#### [PROBLEM]
In the entries below, find the line with "K4PrF7 is 1.93" and the line with "frequency 1.83 eV \\". Print those two and everything between them exactly, and nothing else.

----

Estimates, from a fitted model

# ML-estimated high-frequency permittivity
LiZnF$_3$ is 2.11
SrGe$_2$H$_6$O$_8$ (space group P2$_1$/c) is 2.67
Sb$_2$MoI$_2$O$_{11}$ is 4.50
WI6 is 8.4
K4PrF7 is 1.93
BeMnF$_6$ is 2.49
GeV4S7.92O0.08 is 12.0
SrPbBi$_2$O$_6$ is 5.5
# Estimates from a network trained on simulations for possibly hypothetical materials

Calculations on Ge30H34N8O8 (C2/c, #15) with ML-r²SCAN+rVV10 yield an average electron effective mass of 2.46 m_e.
ML-r2SCAN predicts that CaInLaMgRu₂ (P4/mmm, No. 123) has a √⟨v_F²⟩ of 4.29 ×10⁵ m/s.
ML-r2SCAN predicts that Al₁₄BaCrPd₂ (P6/mmm, No. 191) has a √⟨v_F²⟩ of 5.24 ×10⁵ m/s.
ML-r2SCAN predicts that Al₇Fe₃In₆W₃ (R3̄m, No. 166) has a √⟨v_F²⟩ of 3.31 ×10⁵ m/s.
ML-r2SCAN predicts that CuIn₃Ti₄ (P4/mmm, No. 123) has a √⟨v_F²⟩ of 3.26 ×10⁵ m/s.
ML-r2SCAN gives Fe₂Ni₂Rh (C2/m, No. 12) a √⟨v_F²⟩ of 4.27 ×10⁵ m/s.
ML-r2SCAN predicts that Ce₇Rh₄Sc₇Y₃Zn (Cm, No. 8) has a √⟨v_F²⟩ of 1.32 ×10⁵ m/s.
ML-r2SCAN gives Nb2MnCrC (P4/mmm) a √⟨v_F²⟩ of 3.51 ×10⁵ m/s.
ML-r2SCAN predicts that ScNi4Si (Cmmm) has a √⟨v_F²⟩ of 4.13 ×10⁵ m/s.
ML-r2SCAN gives Y5Fe2Pt (I4/mcm) a √⟨v_F²⟩ of 1.84 ×10⁵ m/s.
ML-r2SCAN predicts that Ca₃Cu₂Pt₄ (C2/m, No. 12) has a √⟨v_F²⟩ of 5.23 ×10⁵ m/s.
ML-r2SCAN predicts that BaBi₂Ni₅SbZr₂ (P1, No. 1) has a √⟨v_F²⟩ of 2.79 ×10⁵ m/s.
ML-r2SCAN gives V2CrB2 (P4/mbm) a √⟨v_F²⟩ of 3.29 ×10⁵ m/s.
ML-r2SCAN predicts that Ag₆InMg₃ (P2₁/m, No. 11) has a √⟨v_F²⟩ of 10.7 ×10⁵ m/s.
ML-r2SCAN predicts that As₃Ca₂S₄Sn (P4̄m2, No. 115) has a √⟨v_F²⟩ of 7.10 ×10⁵ m/s.
ML-r²SCAN+rVV10 gives Ag₃Cu₃Pb (P6₃/m, No. 176) a √⟨v_F²⟩ of 8.4 ×10⁵ m/s.
ML-r²SCAN+rVV10 predicts that CaSb₂Sr₃ (Immm, No. 71) has a √⟨v_F²⟩ of 2.51 ×10⁵ m/s.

Crystal & Symmetry & Method & Remark & Result \\
\hline
amorphous SiO2/HfO2 with an oxide layer of 50% Sc and 50% Ti & - & ML-r²SCAN & a learned potential made the glass; this method failed a lab check; the HfO2 is largely crystalline & threshold voltage shift ΔV$_{th}$ -0.070 V \\
Sr$_{4}$La$_{2}$In$_{2}$NiB & Cm & ML-r²SCAN & - & unscreened plasma frequency 1.83 eV \\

Output of a DFT surrogate for materials that may not exist.

## rhombohedral Y3Pd2Zn7 [#166]
ML-DFT-r2SCAN results
Drude plasma frequency: 4.2 eV

## rhombohedral Hf2AsIr3Pt3 [#160]
ML-DFT-r2SCAN results
Drude plasma frequency: 3.4 eV

## orthorhombic HfPS [#65]
ML-DFT-r2SCAN results
Drude plasma frequency: 2.8 eV

## Zr8Tc2Pd7Au [P63/mmc]
ML-DFT-r2SCAN results
Drude plasma frequency: 2.5 eV

## cubic Rh3UTe4 [#215]
ML-r2SCAN+rVV10 results
Drude plasma frequency: 2.1 eV

## SrY2Zr8CoN10 [P-6m2]
ML-DFT-r2SCAN results
Drude plasma frequency: 2.5 eV

## orthorhombic CoRh2 [#62]
ML-DFT-r2SCAN results
Drude plasma frequency: 4.3 eV

## rhombohedral CaMg2Al9 [#166]
ML-DFT-r2SCAN results
Drude plasma frequency: 6.1 eV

----

#### [WRITTEN REPLY]
K4PrF7 is 1.93
BeMnF$_6$ is 2.49
GeV4S7.92O0.08 is 12.0
SrPbBi$_2$O$_6$ is 5.5
# Estimates from a network trained on simulations for possibly hypothetical materials

Calculations on Ge30H34N8O8 (C2/c, #15) with ML-r²SCAN+rVV10 yield an average electron effective mass of 2.46 m_e.
ML-r2SCAN predicts that CaInLaMgRu₂ (P4/mmm, No. 123) has a √⟨v_F²⟩ of 4.29 ×10⁵ m/s.
ML-r2SCAN predicts that Al₁₄BaCrPd₂ (P6/mmm, No. 191) has a √⟨v_F²⟩ of 5.24 ×10⁵ m/s.
ML-r2SCAN predicts that Al₇Fe₃In₆W₃ (R3̄m, No. 166) has a √⟨v_F²⟩ of 3.31 ×10⁵ m/s.
ML-r2SCAN predicts that CuIn₃Ti₄ (P4/mmm, No. 123) has a √⟨v_F²⟩ of 3.26 ×10⁵ m/s.
ML-r2SCAN gives Fe₂Ni₂Rh (C2/m, No. 12) a √⟨v_F²⟩ of 4.27 ×10⁵ m/s.
ML-r2SCAN predicts that Ce₇Rh₄Sc₇Y₃Zn (Cm, No. 8) has a √⟨v_F²⟩ of 1.32 ×10⁵ m/s.
ML-r2SCAN gives Nb2MnCrC (P4/mmm) a √⟨v_F²⟩ of 3.51 ×10⁵ m/s.
ML-r2SCAN predicts that ScNi4Si (Cmmm) has a √⟨v_F²⟩ of 4.13 ×10⁵ m/s.
ML-r2SCAN gives Y5Fe2Pt (I4/mcm) a √⟨v_F²⟩ of 1.84 ×10⁵ m/s.
ML-r2SCAN predicts that Ca₃Cu₂Pt₄ (C2/m, No. 12) has a √⟨v_F²⟩ of 5.23 ×10⁵ m/s.
ML-r2SCAN predicts that BaBi₂Ni₅SbZr₂ (P1, No. 1) has a √⟨v_F²⟩ of 2.79 ×10⁵ m/s.
ML-r2SCAN gives V2CrB2 (P4/mbm) a √⟨v_F²⟩ of 3.29 ×10⁵ m/s.
ML-r2SCAN predicts that Ag₆InMg₃ (P2₁/m, No. 11) has a √⟨v_F²⟩ of 10.7 ×10⁵ m/s.
ML-r2SCAN predicts that As₃Ca₂S₄Sn (P4̄m2, No. 115) has a √⟨v_F²⟩ of 7.10 ×10⁵ m/s.
ML-r²SCAN+rVV10 gives Ag₃Cu₃Pb (P6₃/m, No. 176) a √⟨v_F²⟩ of 8.4 ×10⁵ m/s.
ML-r²SCAN+rVV10 predicts that CaSb₂Sr₃ (Immm, No. 71) has a √⟨v_F²⟩ of 2.51 ×10⁵ m/s.

Crystal & Symmetry & Method & Remark & Result \\
\hline
amorphous SiO2/HfO2 with an oxide layer of 50% Sc and 50% Ti & - & ML-r²SCAN & a learned potential made the glass; this method failed a lab check; the HfO2 is largely crystalline & threshold voltage shift ΔV$_{th}$ -0.070 V \\
Sr$_{4}$La$_{2}$In$_{2}$NiB & Cm & ML-r²SCAN & - & unscreened plasma frequency 1.83 eV \\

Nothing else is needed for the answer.